• **Problem description**:
For the entries below, work out how many lines contain the string "zinc" and write only the number.

• **Records supplied**:
Task: estimate the DFT-HSE06 result for the divacancy (V_{C}–V_{C}) in C in Fd-3m (lowest-energy structure taken separately for each charge) (remark: the spin is unsure).
Answer: Fermi level above EV at which the stable charge state changes between -1 and -2, for a hydrostatic volume change of -1.5% 3.109 eV, Fermi level above EV at which the stable charge state changes between -1 and -2, for a hydrostatic volume change of +1.5% 3.097 eV, Ev-referenced -1/-2 charge-state transition energy at +2% biaxial strain in the (001) plane, most favourable orientation 2.922 eV, CTL (-1/-2) from the valence band edge at -1% strain, [110] uniaxial loading, most favourable orientation 3.097 eV and CTL (-1/-2) from the valence band edge at +1% strain, [110] uniaxial loading, most favourable orientation 3.082 eV

Q: What does DFT-PBEsol give for migration of the S interstitial in Si-I (path: the lowest for long-range travel, charge 0) (remark: the same calculation in r2SCAN missed its lab check)?
A: The lowest principal component of the activation elastic dipole tensor, transition state minus the orientation average of the ground state (positive if the crystal expands) is -9.0 eV, the middle eigenvalue of ΔP = P_saddle − ⟨P_ground state⟩, with ⟨ ⟩ the average over orientations (positive for lattice expansion) is -3.0 eV and the max. principal value of the migration dipole tensor, transition state minus orientational average of the ground state (> 0 for expansion) is 10.2 eV.

Q: What does DFT-r2SCAN give for an O atom (bonded to 2 Ga and 1 Zn at 1.85 to 1.94 Å) in amorphous In-Ga-Zn-O (In:Ga:Zn = 2:2:1) (defect-free, melt-quenched sample 8) (remark: such values missed their lab check; a learned potential made the glass)?
A: The ¹⁷O quadrupolar coupling constant C_Q is 6.19 MHz and the EFG asymmetry parameter η is 0.51.

Task: estimate the DD-PBE0 on HSE06 geometries result for a Pt-on-Zn substitution in B4 ZnO (charge +1, spin 1/2, about Cs symmetry, nucleus: Zn with 4 O at 1.95 to 2.03 Å, 3.07 Å from the atom with the most spin).
Answer: zinc-67 nuclear quadrupole coupling constant (NQCC) 18.9 MHz and spin density integrated over the atom's Voronoi cell 0.000 electrons

Task: estimate the DFT-PBEsol result for the band of the Si-C stretch of CH2 bonded to C and Si (mixed with the skeletal bend at Si bonded to C, two Cl and O; one mode per cell) at the reacting site after the step O-H* + Si(nPr)Cl3 → O-Si(nPr)Cl2* + HCl on amorphous SiO2 with 4.1 OH per nm² (1.5 nm² cell) (remark: not checked against measurements; one small patch, and a learned potential made the glass; the product may have lower forms; rough, from few k-points).
Answer: in-plane IR intensity per cell (x + y) 8.6 km/mol

Q: What does transition-state theory on r²SCAN+rVV10 give for the reaction Si(nPr)(OMe)3 → Si(nPr)(OMe)2* + OMe* (Si(nPr)(OMe)3 = trimethoxy(propyl)silane) on hydroxylated m-ZrO2(-111) surface (4.5 bridging OH/nm²) (1.33 nm² slab cell, gas phase at 10 Pa) (remark: this method missed its lab check on sticking probabilities; includes a rearrangement of the surface; the product can fall back, so it assumes a further step that takes 1 s; with estimated vibrations)?
A: The base-10 logarithm of the per-site net rate in s⁻¹ at 150 °C, assuming no competing reactions is -4.6, the base-10 logarithm of the per-site net rate in s⁻¹ at 250 °C, assuming no competing reactions is -3.7, the base-10 logarithm of the per-site net rate in s⁻¹ at 350 °C, assuming no competing reactions is -5.1 and the base-10 logarithm of the per-site net rate in s⁻¹ at 450 °C, assuming no competing reactions is -7.1.

Q: What does DFT-r2SCAN give for an In atom (bonded to 5 O; 3.95 Å from the defect) at interstitial H (charge -1; as a hydroxyl; nearest metals Zn at 2.5 Å, Zn at 2.6 Å, Zn at 2.7 Å, In at 2.8 Å and Zn at 3.0 Å) in amorphous InZnO_x (In/Zn = 1/1) (remark: not checked against measurements; a learned potential made the glass; it may ionize in a larger cell; metals trap two of the electrons, and in HSE06 such forms are almost never as stable as charge +1; includes a lasting rearrangement of the glass; without the cell's charged background, about 0.2 eV higher per unit of positive charge; with the core hole its sign may differ)?
A: The initial-state ΔBE(In 1s) vs. the In mean in the defect-free film is 0.20 eV and the change in the atom's initial-state In 1s binding energy on introducing the defect is 0.09 eV.

Task: estimate the ωB97M-V/SMD//B3LYP-D4 result for the first transition state in the aqueous cleavage of the Si-N bond of Si(OH)2-NH in the ring Si(OH)2NH(SiH2NH)3 (a cluster model of silicon nitride) by acid hydrolysis with H3O⁺ (3 further explicit waters, etchant at 1 mol/L, associative path; at this point: Si-O forms).
Answer: Si–N(leaving group) Wiberg bond index 0.51, q_IAO(central Si) 1.83 e, leaving-nitrogen IAO charge -0.94 e and WBI(Si–O, forming) 0.20

Q: What does HSE06 on r²SCAN+rVV10 geometries give for polar orthorhombic (Pca21) HfO2 with Al on 6.25% of the cation sites and compensating vacancies on 1.56% of the O sites (clamped to the polar phase's (111) plane at -1% biaxial strain, in its own lowest orientation, one quasi-random Hf30Al2O63 cell) (remark: not checked against measurements)?
A: The highest occupied level relative to that of the polar Pca2_1 film, aligned at the anions is 0.00 eV and the conduction-band offset relative to the polar Pca21 film (anion-aligned) is 0.00 eV.

Task: estimate the DFT-PBEsol result for Gd-doped monoclinic Hf0.5Zr0.5O2 (P21/c) with Gd on 6.25% of cation sites and charge-compensating vacancies on 1.56% of O sites (-1% biaxial strain relative to the polar phase's (001) plane, lowest-energy orientation for this phase, one Hf15Zr15Gd2O63 SQS cell) (remark: not checked against measurements).
Answer: short lattice constant of the pseudocubic cell 5.002 Å, intermediate edge length of the pseudocubic cell 5.207 Å and long-axis lattice parameter of the pseudocubic cell 5.350 Å

Q: What does DFT-HSE06 give for an Ir-on-Ge substitution in zinc-blende GeSi (remark: not converged with the cell's size)?
A: The zero-phonon transition energy for hole capture by the q = -1 defect is 0.71 eV.

Q: What does LAK on r²SCAN geometries give for a Ga atom (neighbours O at 1.85, 1.86, 1.88 and 1.89 Å; nearest metal Ga at 2.95 Å; 5.09 Å from the defect) at an O vacancy holding one H (charge 0; as H on metal; the missing O was bonded to 1 Ga and 3 Zn; nearest metals Zn at 1.5 Å, Ga at 2.1 Å, Zn at 2.6 Å, Zn at 3.1 Å and Ga at 3.2 Å) in amorphous In-Ga-Zn-O (In:Ga:Zn = 1:3:6) (remark: a learned potential made the glass; this form is never the stable one in HSE06)?
A: The s-orbital spin population in the atom's PAW sphere is 0.001 electrons, the p-projected spin density integrated over the atomic PAW sphere is 0.001 electrons and the local d spin magnetization in the PAW sphere is 0.001 electrons.

Task: estimate the r²SCAN ΔSCF on r²SCAN+rVV10 geometries result for a surface Ga atom (bonded to 3 O, and to F of the adsorbate; 1.2 Å below the adsorbate-free surface's top heavy atom) beside intact adsorbed WF6 on bare amorphous InGaZnO4 substrate (0.86 nm⁻² coverage) (remark: its lab check passed, but had no case like this; one small patch, and a learned potential made the glass; partly dissociated, with a bond stretched by over 18%; a bond of the surface opens).
Answer: ΔEB(Ga 2p3/2) relative to the substrate line 1.10 eV, Ga 2p3/2 BE shift from the substrate line (initial-state part only) 0.53 eV and relaxation contribution to the Ga 2p3/2 chemical shift with respect to the substrate peak 0.57 eV

Q: What does detailed balance with unit sticking on rev-vdW-DF2 give for Ir(EtCp)(cod) adsorbed on Si-terminated IrSi(011) (axes b < a < c) (cod: 1,5-cyclooctadiene) (remark: this method missed its lab check on binding energies)?
A: The log10 k_des (s⁻¹) at 200 °C is 4.7, the log10 k_des (s⁻¹) at 300 °C is 7.1 and the log10 k_des (s⁻¹) at 400 °C is 8.7.

Task: estimate the scalar-relativistic LDA result for an isolated pair of neutral Ga and Rh atoms (lowest electronic state found, relative to the separate atoms) (remark: not checked against measurements).
Answer: pair potential V(r) at r = 0.3 Å 8731.4 eV, pair potential V(r) at r = 0.35 Å 5846.3 eV, pair potential V(r) at r = 0.4 Å 4054.7 eV, pair potential V(r) at r = 0.45 Å 2922.7 eV, pair potential V(r) at r = 0.5 Å 2113.7 eV and pair potential V(r) at r = 0.6 Å 1102.0 eV

Task: estimate the r²SCAN molecular dynamics result for the recoil ejection of O from the surface of bare amorphous HfO2 (outermost O atom with 2 O-Hf bonds to the surface, 10.46 eV recoil along the outward surface normal, 1.19 nm² cell, 0 K, single trajectory) (remark: a learned potential made the glass).
Answer: rise in potential energy 4.93 fs into the simulation 1.78 eV, rise in potential energy 10.66 fs into the simulation 4.83 eV, rise in potential energy 16.67 fs into the simulation 6.89 eV, rise in potential energy 25.9 fs into the simulation 8.12 eV, rise in potential energy 36.91 fs into the simulation 8.71 eV and rise in potential energy 49.61 fs into the simulation 9.09 eV

Q: What does ωB97M-V/SMD//B3LYP-D4 give for the Si-Si cleavage step of SiGe etching by aqueous HF (modeled with the Si(GeH3)2(OH)-SiH3 cluster) (3 extra explicit H2O, [etchant] = 1 M, associative pathway) (remark: this method missed its lab check)?
A: The contribution of the gas-phase electronic energy to Δ‡G at T = 25 °C is 84.6 kJ/mol, the ΔΔG‡_solv (continuum model, 25 °C) is -46.0 kJ/mol, the ZPE contribution to ΔG‡ at 25 °C is 4.2 kJ/mol, the thermal enthalpy correction to ΔG‡ (excluding ZPE) at 25 °C is 0.3 kJ/mol and the entropic component of the activation free energy (−TΔS, 25 °C) is 51.0 kJ/mol.

Q: What does B2GP-PLYP-D3(BJ)//ωB97X-D3(BJ) give for the gas-phase ion-pair formation e⁻ + HfCpCl3 → HfCpCl2⁺ + Cl⁻ + e⁻ (remark: not checked against measurements)?
A: The thermodynamic threshold (T = 0 K) is 8.31 eV.

Q: What does DFT-r2SCAN give for the Si interstitial in cubic AlAs (defect charge of +2)?
A: The distance between Si and its 4 nearest Al neighbours is 2.64 Å, the Si–Al bond-stretching stiffness for each of the 4 Al atoms closest to Si is 3.7 eV/Å², the distance between Si and its 6 nearest As neighbours is 2.84 Å and the Si–As bond-stretching stiffness for each of the 6 As atoms closest to Si is 0.6 eV/Å².

Task: estimate the DFT-r2SCAN result for CsCl-type RuAl(110) / 14.3 O atoms nm⁻² / CsCl-type RuAl(110) (stack given from the bottom upwards, close-packed rows aligned) (remark: an idealized interface; a lower structure may exist).
Answer: net areal charge of the O from Bader (QTAIM) partitioning -25.1 e/nm²

Task: estimate the a collision-limit estimate on r²SCAN-D4//PBE0-D3(BJ) result for the gas-phase reaction Al(NHtBu)3 → Al(NHtBu)2 + NHtBu (remark: not checked against measurements).
Answer: upper bound on log10(k∞/s⁻¹) at 200 °C -20.9, upper bound on log10(k∞/s⁻¹) at 300 °C -13.5 and upper bound on log10(k∞/s⁻¹) at 400 °C -8.3

Q: What does RPBE ΔSCF on r²SCAN+rVV10 geometries give for a surface Ni atom (bonded to 6 Al and 4 Ni, and to Mo of the adsorbate; 0.3 Å below the adsorbate-free surface's top heavy atom) beside intact adsorbed MoCl5 on clean NiAl(110) surface (1.08 nm⁻² coverage) (remark: its lab check passed, but had no case like this; may be in another magnetic state)?
A: The Ni 2p3/2 core-level binding energy relative to EF (calibrated against one experimental peak) is 852.38 eV and the ΔEB(Ni 2p3/2) relative to the substrate line is -0.49 eV.

Task: estimate the DFT-r2SCAN result for an In atom (bonded to 4 O at 2.05 to 2.15 Å) in amorphous In-Ga-Zn oxide (In:Ga:Zn = 3:1:2) (defect-free, quenched sample 1) (remark: such values missed their lab check, which had only other elements; a learned potential made the glass; the sign means little, as η is near 1).
Answer: ¹¹⁵In NQCC (C_Q) 266 MHz and EFG asymmetry parameter η 0.95

Task: estimate the r²SCAN + Landauer transport result for the face-centred cubic Rh(001) / Cl / face-centred cubic Rh(001) stack with Cl at 6.9 × 10¹⁴ cm⁻² (stack given from the bottom upwards, close-packed rows aligned) (remark: this method missed its lab check on sharp joins of pure metals; an idealized interface; it has moments that may be an artifact).
Answer: RA product 0.526 fΩ m², average electron reflection coefficient 55.4 % and Landauer conductance divided by cross-sectional area 1.055 ×10¹⁵ S/m²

• **Exercise result**:
2